- [EXERCISE BRIEF] Give the lines below again exactly, starting with the line that holds "Te -4.212 -9.901 8.398" and going on through the line that holds "Sb -4.118 -9.851 13.907".

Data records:
= = = =

Te -0.013 -2.45 1.712
Sb -6.411 -16.025 3.68
Sb -4.283 -12.326 3.693
Sb -0.004 -12.332 3.688
Sb -6.413 -8.634 3.691
Sb -2.15 -8.631 3.706
Sb -4.275 -4.93 3.68
Sb -0.012 -4.942 3.674
Te -6.428 -18.477 5.378
Te -4.301 -14.789 5.374
Te -6.447 -11.085 5.376
Te -2.176 -11.078 5.405
Te -4.291 -7.391 5.391
Te -0.03 -7.366 5.397
Te -2.166 -3.677 5.371
Te -4.261 -9.868 8.22
Te -6.386 -13.568 8.293
Te -2.119 -13.586 8.297
Te 0.052 -9.867 8.257
Te -8.545 -9.838 8.279
Te -6.365 -6.151 8.277
Te -2.12 -6.128 8.295
Sb -4.279 -12.368 9.91
Sb -6.431 -8.575 9.879
Sb -2.083 -8.618 9.863
Sb -6.414 -16.019 10.03
Sb 0.057 -12.331 10.014
Sb -8.586 -12.351 10.051
Sb -4.275 -4.869 10.062
Te -0.034 -7.381 11.92
Te -6.398 -18.525 11.956
Te -4.257 -14.767 11.959
Te -2.137 -3.682 11.999
Te -6.394 -11.159 12.127
Te -2.082 -11.006 12.114
Te -4.315 -7.397 12.096
Sb -4.158 -17.326 13.854
Sb -6.444 -13.415 13.931
Sb -0.117 -9.953 13.935
Sb -2.174 -13.615 14.007
Sb -8.571 -9.811 14.033
Sb -2.083 -6.157 14.004
Sb -4.275 -9.863 14.123
Te -4.319 -12.352 15.725
Te -8.535 -12.277 15.718
Te -0.066 -12.3 15.707
Te -6.439 -8.583 15.718
Te -2.129 -8.635 15.731
Te -4.271 -4.966 15.669
Te -6.368 -18.458 18.695
Te -8.476 -14.821 18.682
Te -4.263 -14.83 18.694
Te -6.365 -11.103 18.709
Te -2.096 -11.104 18.709
Te -4.237 -7.406 18.716
Te -2.096 -3.704 18.699
Sb -8.52 -17.25 20.416
Sb -4.265 -17.256 20.424
Sb -6.393 -13.567 20.406
Sb -2.125 -13.56 20.397
Sb -4.25 -9.858 20.403
Sb -8.523 -9.85 20.397
Sb -2.117 -6.166 20.406
Te -8.531 -19.728 22.412
Te -6.395 -16.025 22.414
Te -2.112 -16.029 22.418
Te -8.534 -12.325 22.414
Te -4.256 -12.331 22.412
Te -6.391 -8.644 22.418
Te -2.124 -8.624 22.415

One Te vacancy (Ge7Sb28Te48, charge -2), relaxed in r2SCAN+rVV10:
83
Lattice="-8.5406 -7.3964 0 2.1351 -11.0946 0 -2.1351 -3.6982 24.0557" pbc="T T T"
Ge -6.405 -11.095 0
Ge -2.135 -11.085 0.002
Ge 2.128 -11.097 0.008
Ge 0.001 -7.388 0.004
Te -6.408 -13.552 1.683
Te -2.134 -13.564 1.674
Te -4.278 -9.861 1.676
Te -0.004 -9.858 1.67
Te -6.415 -6.167 1.672
Te -2.146 -6.163 1.67
Te -0.009 -2.461 1.672
Sb -6.401 -16.024 3.693
Sb -4.264 -12.337 3.683
Sb -0.017 -12.318 3.693
Sb -6.422 -8.632 3.69
Sb -2.145 -8.641 3.701
Sb -4.286 -4.946 3.695
Sb -0.013 -4.931 3.689
Te -6.438 -18.476 5.383
Te -4.292 -14.779 5.392
Te -6.427 -11.091 5.385
Te -2.162 -11.085 5.4
Te -4.298 -7.406 5.396
Te -0.035 -7.38 5.389
Te -2.189 -3.69 5.383
Te -8.574 -9.942 8.238
Te 0.047 -9.83 8.33
Te -6.398 -6.194 8.285
Te -6.35 -13.538 8.394
Te -2.136 -13.542 8.393
Te -4.212 -9.901 8.398
Te -2.145 -6.179 8.382
Sb -6.414 -15.969 9.914
Sb -6.921 -8.448 10.046
Sb -4.225 -4.831 10.043
Sb -4.127 -12.28 10.12
Sb 0.57 -12.073 10.128
Sb -2.286 -8.639 10.143
Sb -8.562 -12.408 10.183
Te -8.496 -14.817 11.998
Te -2.014 -11.078 12.03
Te -4.386 -7.408 12.019
Te -2.138 -3.65 11.964
Te -4.26 -14.84 12.086
Te -6.447 -11.064 12.05
Sb -4.839 -17.51 13.92
Sb -6.378 -13.476 13.866
Sb -4.118 -9.851 13.907
Sb -2.269 -6.21 13.931
Sb -8.022 -17.438 14.003
Sb -2.174 -13.656 14.003
Sb -8.528 -9.918 14.136
Te -2.193 -8.587 15.649
Te -8.585 -12.342 15.658
Te -4.254 -12.315 15.673
Te -6.453 -8.655 15.719
Te -4.265 -4.945 15.651
Te -6.365 -15.947 15.804
Te 0.003 -12.297 15.766
Te -6.367 -18.506 18.67
Te -8.516 -14.794 18.668
Te -4.209 -14.8 18.666
Te -6.366 -11.114 18.66
Te -2.099 -11.089 18.659
Te -4.243 -7.406 18.658
Te -2.104 -3.714 18.656
Sb -8.522 -17.256 20.369
Sb -4.25 -17.267 20.364
Sb -6.386 -13.563 20.361
Sb -2.111 -13.55 20.356
Sb -8.542 -9.865 20.359
Sb -4.257 -9.851 20.353
Sb -2.138 -6.154 20.371
Te -8.526 -19.722 22.381
Te -6.395 -16.031 22.385
Te -2.132 -16.02 22.381
Te -8.534 -12.339 22.374
Te -4.254 -12.328 22.382
Te -6.4 -8.634 22.382
Te -2.125 -8.63 22.379
Ge -6.396 -18.489 24.051
Ge -6.402 -11.108 24.052
Ge -4.271 -7.406 24.051

One Te vacancy (Ge7Sb28Te48, charge -1, atomic moments summing to 0.5 μB), loosely relaxed in r2SCAN+rVV10:
83
Lattice="-8.5406 -7.3964 0 2.1351 -11.0946 0 -2.1351 -3.6982 24.0557" pbc="T T T"
Ge -2.142 -11.081 0.006
Ge -8.528 -7.393 -0.001
Ge -4.264 -7.404 0.006
Ge -0.001 -7.391 0.003
Te -6.402 -13.543 1.67
Te -2.128 -13.545 1.676
Te -4.267 -9.838 1.668
Te 0.012 -9.837 1.675
Te -6.405 -6.156 1.674
Te -2.135 -6.148 1.66
Te 0.009 -2.446 1.668
Sb -6.408 -16.03 3.692
Sb -4.277 -12.332 3.668
Sb -0.007 -12.333 3.668
Sb -6.416 -8.63 3.698
Sb -2.142 -8.631 3.684
Sb -4.277 -4.935 3.678
Sb -0.003 -4.931 3.676
Te -6.435 -18.465 5.381
Te -4.267 -14.745 5.379
Te -6.429 -11.099 5.389
Te -2.174 -11.071 5.369
Te -4.283 -7.38 5.38
Te -0.019 -7.363 5.377
Te -2.175 -3.68 5.366
Te -4.22 -17.21 8.232
Te -8.54 -9.907 8.239
Te -0.054 -9.822 8.286
Te -4.327 -9.845 8.428
Te -2.116 -6.165 8.373
Te -6.308 -13.669 8.467
Te -2.029 -13.464 8.456
Sb -6.544 -8.537 9.853
Sb -6.483 -16.217 10.013
Sb 0.199 -12.189 10.022
Sb -8.529 -12.409 10.121
Sb -4.215 -4.9 10.07
Sb -2.25 -8.598 10.19
Sb -4.248 -12.367 10.284
Te -8.498 -14.833 11.972
Te -6.443 -11.057 12.04
Te -2.039 -11.068 12.05
Te -4.363 -7.379 11.994
Te -2.128 -3.661 11.97
Te -4.256 -14.848 12.057
Sb -5.017 -17.614 13.844
Sb -6.374 -13.495 13.898
Sb -4.162 -9.857 13.947
Sb -2.152 -13.691 14
Sb -2.251 -6.194 13.953
Sb -8.176 -17.411 14.052
Sb -8.563 -9.863 14.135
Te -8.574 -12.325 15.639
Te -4.256 -4.944 15.646
Te -4.272 -12.305 15.67
Te -6.457 -8.611 15.711
Te -2.187 -8.596 15.658
Te -6.347 -15.962 15.782
Te -0.021 -12.325 15.785
Te -6.358 -18.495 18.684
Te -8.499 -14.78 18.671
Te -4.196 -14.785 18.675
Te -6.36 -11.095 18.669
Te -2.093 -11.078 18.672
Te -4.225 -7.388 18.681
Te -2.086 -3.704 18.669
Sb -4.242 -17.263 20.376
Sb -8.515 -17.246 20.37
Sb -6.377 -13.558 20.369
Sb -2.103 -13.545 20.367
Sb -8.535 -9.865 20.376
Sb -4.256 -9.848 20.369
Sb -2.13 -6.143 20.398
Te -8.511 -19.706 22.384
Te -6.383 -16.013 22.383
Te -2.116 -16.007 22.381
Te -8.516 -12.323 22.376
Te -4.245 -12.318 22.382
Te -6.383 -8.615 22.385
Te -2.112 -8.618 22.38
Ge -6.396 -18.496 24.05
Ge -4.264 -7.4 24.048
Ge -8.531 -14.804 24.053

One Sb vacancy (Ge7Sb27Te49, charge -3), relaxed in r2SCAN+rVV10:
83
Lattice="-8.5406 -7.3964 0 2.1351 -11.0946 0 -2.1351 -3.6982 24.0557" pbc="T T T"
Ge -4.262 -14.802 0.037
Ge -8.526 -7.413 0.03
Ge -0.014 -7.374 0.043
Ge -2.132 -3.698 0.011
Ge -6.338 -11.217 0.122
Ge -2.053 -10.992 0.098
Ge -4.414 -7.391 0.113
Te -4.275 -9.856 1.64
Te 0 -2.466 1.649
Te -6.394 -13.586 1.679
Te -2.156 -13.563 1.653
Te 0 -9.833 1.671
Te -6.461 -6.158 1.665
Te -2.14 -6.159 1.655
Sb -4.272 -12.413 3.735
Sb 0.098 -12.273 3.714
Sb -2.08 -8.594 3.727
Sb -0.033 -5.052 3.744
Sb -4.369 -4.851 3.722
Sb -6.49 -8.608 3.752
Te -6.417 -18.43 5.29
Te -4.325 -14.776 5.308
Te -0.025 -7.416 5.344
Te -2.184 -3.7 5.339
Te -6.428 -11.131 5.374
Te -2.117 -11.054 5.361
Te -4.332 -7.375 5.362
Te -4.254 -17.265 8.316
Te -6.386 -13.579 8.316
Te -2.111 -13.558 8.309
Te -8.529 -9.884 8.312
Te -4.247 -9.865 8.323
Te 0.029 -9.865 8.316
Te -2.126 -6.163 8.313
Sb -6.405 -16.019 10.039
Sb -8.54 -12.312 10.025
Sb -4.265 -12.32 10.035
Sb -0.015 -12.331 10.021
Sb -6.416 -8.627 10.038
Sb -2.125 -8.613 10.033
Sb -4.26 -4.933 10.027
Te -6.407 -18.492 12.02
Te -8.537 -14.798 12.017
Te -4.267 -14.79 12.021
Te -6.406 -11.097 12.011
Te -2.132 -11.092 12.008
Te -4.279 -7.394 12.012
Te -2.141 -3.696 12.02
Sb -4.281 -17.272 13.99
Sb -6.402 -13.573 13.999
Sb -2.132 -13.568 13.998
Sb -8.546 -9.87 14.004
Sb -4.27 -9.879 14.005
Sb 0.003 -9.862 14.002
Sb -2.137 -6.172 14
Te -6.429 -16.019 15.725
Te -8.563 -12.329 15.717
Te -4.299 -12.32 15.725
Te -0.015 -12.323 15.721
Te -6.43 -8.625 15.715
Te -2.157 -8.63 15.72
Te -4.29 -4.927 15.711
Te -6.372 -18.495 18.668
Te -8.511 -14.804 18.683
Te -4.241 -14.805 18.665
Te -6.382 -11.106 18.679
Te -2.101 -11.126 18.665
Te -4.225 -7.425 18.666
Te -2.096 -3.724 18.662
Sb -8.497 -17.253 20.418
Sb -4.272 -17.274 20.399
Sb -6.39 -13.56 20.396
Sb -2.148 -13.538 20.406
Sb -8.544 -9.89 20.406
Sb -4.236 -9.859 20.399
Sb -2.14 -6.151 20.397
Te -6.403 -16.051 22.326
Te -8.539 -12.319 22.338
Te -4.24 -12.332 22.341
Te -6.39 -8.633 22.342
Te -8.543 -19.726 22.356
Te -2.129 -16.044 22.357
Te -2.129 -8.638 22.355

One Ge vacancy (Ge6Sb28Te49, charge -2), relaxed in r2SCAN+rVV10:
83
Lattice="-8.5406 -7.3964 0 2.1351 -11.0946 0 -2.1351 -3.6982 24.0557" pbc="T T T"
Ge -4.307 -14.813 0.003
Ge -6.422 -11.076 0.014
Ge -2.113 -11.12 0
Te -6.411 -13.563 1.665
Te -2.135 -13.55 1.668
Te -4.29 -9.863 1.657
Te 0.001 -9.856 1.68
Te -6.408 -6.158 1.669
Te -2.144 -6.157 1.656
Te -0.016 -2.455 1.666
Sb -2.033 -8.655 3.566
Sb -4.375 -4.999 3.589
Sb -0.043 -4.808 3.588
Sb -6.457 -16.02 3.681
Sb -4.278 -12.316 3.652
Sb -0.02 -12.348 3.689
Sb -6.38 -8.616 3.658
Te -4.315 -14.776 5.341
Te -6.434 -11.07 5.344
Te -4.326 -7.38 5.342
Te -0.041 -7.402 5.348
Te -6.424 -18.481 5.356
Te -2.174 -11.08 5.353
Te -2.148 -3.672 5.359
Te -4.255 -17.26 8.339
Te -6.385 -13.568 8.327
Te -2.112 -13.565 8.333
Te -8.518 -9.865 8.33
Te -4.253 -9.863 8.328
Te 0.023 -9.875 8.331
Te -2.118 -6.17 8.323
Sb -8.538 -12.318 10.041
Sb -4.272 -12.319 10.044
Sb 0.004 -12.311 10.049
Sb -6.412 -8.624 10.049
Sb -2.133 -8.62 10.044
Sb -4.272 -4.923 10.05
Sb -6.404 -16.02 10.058
Te -6.408 -18.49 12.029
Te -4.273 -14.791 12.028
Te -6.408 -11.095 12.025
Te -2.134 -11.097 12.03
Te -4.271 -7.402 12.028
Te -0.001 -7.398 12.028
Te -2.135 -3.702 12.025
Sb -4.272 -17.269 14.007
Sb -6.409 -13.571 14.012
Sb -2.132 -13.568 14.007
Sb -8.546 -9.881 14.005
Sb -4.269 -9.873 14.012
Sb -0.002 -9.873 14.014
Sb -2.138 -6.17 13.997
Te -6.424 -16.022 15.735
Te -8.565 -12.318 15.726
Te -4.291 -12.33 15.732
Te -0.025 -12.328 15.726
Te -6.431 -8.627 15.723
Te -2.158 -8.625 15.728
Te -4.29 -4.932 15.72
Te -6.399 -18.517 18.694
Te -8.503 -14.786 18.702
Te -4.217 -14.808 18.708
Te -6.37 -11.109 18.699
Te -2.109 -11.12 18.707
Te -4.231 -7.412 18.708
Te -2.119 -3.703 18.695
Sb -2.159 -13.567 20.393
Sb -4.267 -9.866 20.396
Sb -8.525 -9.835 20.374
Sb -2.087 -6.162 20.367
Sb -8.499 -17.378 20.469
Sb -4.175 -17.182 20.465
Sb -6.512 -13.53 20.482
Te -8.53 -19.731 22.383
Te -6.401 -16.032 22.398
Te -2.137 -16.028 22.389
Te -8.549 -12.332 22.372
Te -4.257 -12.325 22.397
Te -6.41 -8.638 22.383
Te -2.134 -8.625 22.388
Ge -2.13 -11.105 24.043
Ge -4.228 -7.365 24.05
Ge -6.429 -11.06 24.05

One interstitial Te atom (Ge7Sb28Te50, charge -2), relaxed in r2SCAN+rVV10:
85
Lattice="-8.5406 -7.3964 0 2.1351 -11.0946 0 -2.1351 -3.6982 24.0557" pbc="T T T"
Te -0.177 -2.666 1.181
Te -6.283 -5.958 1.263
Te -6.387 -13.654 1.457
Te -2.107 -13.557 1.501
Te -4.335 -9.865 1.522
Te 0.035 -9.916 1.488
Te -2.097 -6.205 1.46
Te -7.203 -8.29 3.361
Sb -4.187 -4.986 3.411
Sb -4.206 -12.415 3.495
Sb -2.108 -8.764 3.465
Sb 0.101 -5.014 3.502
Sb -6.258 -16.413 3.727
Sb 0.512 -12.337 3.756
Te 0.054 -7.418 5.104
Te -4.178 -14.901 5.19
Te -2.206 -11.141 5.172
Te -2.061 -3.716 5.201
Te -6.359 -11.521 5.439
Te -3.859 -7.243 5.384
Sb -6.485 -8.553 6.011
Te -7.093 -18.096 6.056
Te -2.152 -13.478 8.44
Te -4.303 -17.159 8.49
Te -6.436 -13.557 8.476
Te -8.6 -9.796 8.493
Te -4.279 -9.778 8.499
Te -2.129 -6.079 8.493
Te -0.194 -9.682 8.599
Sb -6.49 -15.908 10.239
Sb -4.333 -12.267 10.16
Sb -8.583 -12.245 10.186
Sb -0.104 -12.204 10.219
Sb -6.461 -8.537 10.204
Sb -4.298 -4.806 10.157
Sb -2.236 -8.482 10.282
Te -4.328 -14.72 12.123
Te -6.43 -11.02 12.134
Te -2.217 -11.01 12.149
Te -2.176 -3.622 12.123
Te -6.469 -18.44 12.157
Te -4.379 -7.269 12.195
Te -0.068 -7.304 12.173
Sb -4.337 -17.188 14.137
Sb -6.452 -13.489 14.135
Sb -2.187 -13.494 14.105
Sb -8.579 -9.798 14.104
Sb -4.337 -9.771 14.099
Sb -0.054 -9.784 14.13
Sb -2.208 -6.087 14.139
Te -6.499 -15.942 15.84
Te -2.225 -15.924 15.837
Te -8.601 -12.265 15.819
Te -0.066 -12.273 15.794
Te -4.319 -12.241 15.797
Te -2.215 -8.553 15.815
Te -6.498 -8.546 15.833
Te -6.411 -18.516 18.488
Te -8.544 -14.812 18.533
Te -4.27 -14.796 18.506
Te -6.395 -11.103 18.49
Te -2.097 -11.127 18.531
Te -4.27 -7.417 18.5
Te -2.149 -3.748 18.516
Sb -8.538 -17.292 20.228
Sb -4.321 -17.293 20.175
Sb -8.531 -9.929 20.243
Sb -4.292 -9.912 20.203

= = = =

- [WORKED SOLUTION]
Te -4.212 -9.901 8.398
Te -2.145 -6.179 8.382
Sb -6.414 -15.969 9.914
Sb -6.921 -8.448 10.046
Sb -4.225 -4.831 10.043
Sb -4.127 -12.28 10.12
Sb 0.57 -12.073 10.128
Sb -2.286 -8.639 10.143
Sb -8.562 -12.408 10.183
Te -8.496 -14.817 11.998
Te -2.014 -11.078 12.03
Te -4.386 -7.408 12.019
Te -2.138 -3.65 11.964
Te -4.26 -14.84 12.086
Te -6.447 -11.064 12.05
Sb -4.839 -17.51 13.92
Sb -6.378 -13.476 13.866
Sb -4.118 -9.851 13.907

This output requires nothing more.